* Problem details
In the records below, some lines contain the word "monoclinic". Copy each of them.

* Material provided
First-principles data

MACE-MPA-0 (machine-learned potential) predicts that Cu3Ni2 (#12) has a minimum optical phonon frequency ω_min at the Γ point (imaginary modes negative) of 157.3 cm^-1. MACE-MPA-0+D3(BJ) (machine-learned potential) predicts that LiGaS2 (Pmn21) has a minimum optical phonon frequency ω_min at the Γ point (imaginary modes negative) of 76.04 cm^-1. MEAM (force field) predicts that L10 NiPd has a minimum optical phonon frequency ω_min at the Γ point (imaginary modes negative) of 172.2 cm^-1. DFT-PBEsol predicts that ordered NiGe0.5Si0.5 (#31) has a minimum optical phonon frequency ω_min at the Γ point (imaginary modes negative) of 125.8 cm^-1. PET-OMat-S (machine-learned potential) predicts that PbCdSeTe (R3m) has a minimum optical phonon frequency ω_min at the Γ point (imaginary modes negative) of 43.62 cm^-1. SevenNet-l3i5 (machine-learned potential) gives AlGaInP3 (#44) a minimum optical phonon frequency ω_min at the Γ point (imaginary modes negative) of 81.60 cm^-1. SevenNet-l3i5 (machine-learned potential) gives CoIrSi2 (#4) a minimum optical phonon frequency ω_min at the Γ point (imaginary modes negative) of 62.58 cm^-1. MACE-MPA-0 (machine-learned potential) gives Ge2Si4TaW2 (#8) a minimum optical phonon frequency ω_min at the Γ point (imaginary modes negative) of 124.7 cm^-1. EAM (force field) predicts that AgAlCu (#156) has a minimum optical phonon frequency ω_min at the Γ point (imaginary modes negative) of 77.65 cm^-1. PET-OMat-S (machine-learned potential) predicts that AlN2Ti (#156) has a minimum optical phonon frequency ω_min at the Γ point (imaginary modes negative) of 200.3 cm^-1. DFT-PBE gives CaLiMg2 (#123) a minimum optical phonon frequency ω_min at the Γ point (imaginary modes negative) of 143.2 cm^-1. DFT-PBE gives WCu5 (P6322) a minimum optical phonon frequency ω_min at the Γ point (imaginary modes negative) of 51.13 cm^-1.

--

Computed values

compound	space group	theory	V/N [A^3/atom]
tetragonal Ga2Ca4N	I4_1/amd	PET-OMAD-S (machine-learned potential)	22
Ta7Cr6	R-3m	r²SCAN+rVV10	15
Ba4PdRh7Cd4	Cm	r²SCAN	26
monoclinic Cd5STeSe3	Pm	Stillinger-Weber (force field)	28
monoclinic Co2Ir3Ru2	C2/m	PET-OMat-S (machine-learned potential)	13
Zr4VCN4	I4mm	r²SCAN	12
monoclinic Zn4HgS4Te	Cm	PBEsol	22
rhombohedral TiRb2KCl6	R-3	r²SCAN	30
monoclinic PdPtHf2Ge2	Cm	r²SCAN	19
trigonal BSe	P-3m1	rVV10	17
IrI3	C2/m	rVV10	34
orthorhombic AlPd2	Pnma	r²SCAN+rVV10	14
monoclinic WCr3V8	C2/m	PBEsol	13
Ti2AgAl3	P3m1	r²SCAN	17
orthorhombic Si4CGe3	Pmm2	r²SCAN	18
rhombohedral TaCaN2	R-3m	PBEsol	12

==

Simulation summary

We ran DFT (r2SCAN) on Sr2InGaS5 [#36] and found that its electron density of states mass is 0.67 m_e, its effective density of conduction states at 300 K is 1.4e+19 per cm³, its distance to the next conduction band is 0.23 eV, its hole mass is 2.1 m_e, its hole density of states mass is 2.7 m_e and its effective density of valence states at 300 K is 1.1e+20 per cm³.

* Written solution
monoclinic Cd5STeSe3	Pm	Stillinger-Weber (force field)	28
monoclinic Co2Ir3Ru2	C2/m	PET-OMat-S (machine-learned potential)	13
monoclinic Zn4HgS4Te	Cm	PBEsol	22
monoclinic PdPtHf2Ge2	Cm	r²SCAN	19
monoclinic WCr3V8	C2/m	PBEsol	13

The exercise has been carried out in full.